= Work task =
In the data that follows, give the number of lines containing the word "basis". Offer no additional comment.
Input data Block Start
## Al<sub>5</sub>PAs<sub>4</sub> (#8), point defect Sn<sub>As</sub> (site 2 of 2), 1/12 substitution
PBE results
lattice parameter along the a axis: 7.011 Å
b: 20.29 Å
cell length c: 4.040 Å
average distance from the dopant site to its 4 nearest neighbors: 2.627 Å
lattice volume change on a per-atom basis: 1.926 %

## MnB<sub>2</sub>VO<sub>6</sub> (#148)
PBE results
lattice parameter along the a axis: 4.672 Å
cell length c: 14.78 Å

## TaW<sub>2</sub>MoSe<sub>8</sub> (#156), point defect Bi<sub>W</sub> (site 2 of 2), Bi doping level: 12.5%
PBE+D3(BJ) results
lattice parameter along the a axis: 3.364 Å
cell length c: 25.31 Å
average distance from the dopant site to its 6 nearest neighbors: 2.764 Å
lattice volume change on a per-atom basis: 2.343 %

## MgCdTe<sub>2</sub> (#115), point defect I<sub>Te</sub>, 1/16 substitution
PBEsol results
lattice parameter along the a axis: 4.620 Å
cell length c: 6.463 Å
average distance from the dopant site to its 4 nearest neighbors: 3.030 Å
lattice volume change on a per-atom basis: 2.074 %

## SiGe (#166)
r2SCAN results
lattice parameter along the a axis: 3.925 Å
cell length c: 19.24 Å

## HfTiN2 (Pmmn), Ge substituting for Ti, 1 in 8
r2SCAN results
lattice parameter along the a axis: 3.131 Å
b: 4.415 Å
cell length c: 6.227 Å
average distance from the dopant site to its 6 nearest neighbors: 2.218 Å
lattice volume change on a per-atom basis: 1.252 %

## In<sub>2</sub>GaAlO<sub>6</sub> (#146)
PBE results
lattice parameter along the a axis: 5.227 Å
cell length c: 14.22 Å

## WMo<sub>2</sub>Si<sub>6</sub> (#21)
r2SCAN results
lattice parameter along the a axis: 4.586 Å
b: 7.939 Å
cell length c: 6.591 Å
Input data Block End
= Exercise response =
4